[Your objective]
Go to the line in the data below that contains "remark | result |". Write it out exactly, along with every later line through the last, and nothing else.

[Provided data]

>>>>

When Mo1 S1 Se1 (P6₃mc, #186) (+2.25% biaxial strain in the (0001) plane) is calculated with LDA, the mean atomic volume is 18.7 Å³ per atom. When copper thiogallate (CuGaS₂) (P3m1, #156) (-1.5% biaxial strain in the (0001) plane) is calculated with LDA, the electronic density of states near the Fermi level (within about 0.2 eV) is 0.138 states/eV per atom.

First-principles data

| compound | system | functional | remark | result |
|---|---|---|---|---|
| non-crystalline Ga2O3 | interstitial H (charge 0; as a hydroxyl; nearest metals Ga at 2.1 Å, Ga at 2.4 Å, Ga at 2.6 Å, Ga at 2.9 Å and Ga at 3.4 Å) | r²SCAN | not checked against measurements; a learned potential made the glass; this form is never the stable one in HSE06 | In, Ga and H hyperfine-induced ESR width (SD of the full spectrum about its centre) 112.4 mT; standard deviation of the complete electron paramagnetic resonance line shape from hyperfine coupling to all indium, gallium and hydrogen nuclei but the single largest contributor 3.4 mT; effective fraction of the ~180-atom cell over which the spin is delocalised (participation ratio) 0.023 |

<<<<

[Solution to this exercise]
| compound | system | functional | remark | result |
|---|---|---|---|---|
| non-crystalline Ga2O3 | interstitial H (charge 0; as a hydroxyl; nearest metals Ga at 2.1 Å, Ga at 2.4 Å, Ga at 2.6 Å, Ga at 2.9 Å and Ga at 3.4 Å) | r²SCAN | not checked against measurements; a learned potential made the glass; this form is never the stable one in HSE06 | In, Ga and H hyperfine-induced ESR width (SD of the full spectrum about its centre) 112.4 mT; standard deviation of the complete electron paramagnetic resonance line shape from hyperfine coupling to all indium, gallium and hydrogen nuclei but the single largest contributor 3.4 mT; effective fraction of the ~180-atom cell over which the spin is delocalised (participation ratio) 0.023 |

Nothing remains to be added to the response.